WHAT IS BEING ASKED –
Only the lines from the top of the data through the line containing "-2.83 eV atom⁻¹" should be duplicated, exactly as they appear.

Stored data

════════

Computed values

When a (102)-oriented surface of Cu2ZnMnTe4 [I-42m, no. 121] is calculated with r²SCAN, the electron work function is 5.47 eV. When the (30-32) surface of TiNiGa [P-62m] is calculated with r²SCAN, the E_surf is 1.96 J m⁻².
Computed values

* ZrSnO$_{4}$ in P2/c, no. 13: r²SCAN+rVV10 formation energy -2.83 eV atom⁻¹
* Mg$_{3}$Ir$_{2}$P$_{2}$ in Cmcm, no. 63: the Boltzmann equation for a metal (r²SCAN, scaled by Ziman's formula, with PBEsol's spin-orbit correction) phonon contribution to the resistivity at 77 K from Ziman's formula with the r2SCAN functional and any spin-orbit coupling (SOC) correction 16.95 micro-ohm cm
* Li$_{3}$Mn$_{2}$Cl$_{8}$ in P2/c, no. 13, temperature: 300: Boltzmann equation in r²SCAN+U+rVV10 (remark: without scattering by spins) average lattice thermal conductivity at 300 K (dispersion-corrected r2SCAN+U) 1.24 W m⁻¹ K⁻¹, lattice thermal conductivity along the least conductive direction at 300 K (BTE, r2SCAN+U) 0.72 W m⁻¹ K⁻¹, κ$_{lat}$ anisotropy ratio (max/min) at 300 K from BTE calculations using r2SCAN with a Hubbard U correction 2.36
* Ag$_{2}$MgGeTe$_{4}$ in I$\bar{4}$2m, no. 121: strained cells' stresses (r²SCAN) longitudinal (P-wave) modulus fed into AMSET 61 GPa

════════

SOLUTION TO THIS EXERCISE –
Computed values

When a (102)-oriented surface of Cu2ZnMnTe4 [I-42m, no. 121] is calculated with r²SCAN, the electron work function is 5.47 eV. When the (30-32) surface of TiNiGa [P-62m] is calculated with r²SCAN, the E_surf is 1.96 J m⁻².
Computed values

* ZrSnO$_{4}$ in P2/c, no. 13: r²SCAN+rVV10 formation energy -2.83 eV atom⁻¹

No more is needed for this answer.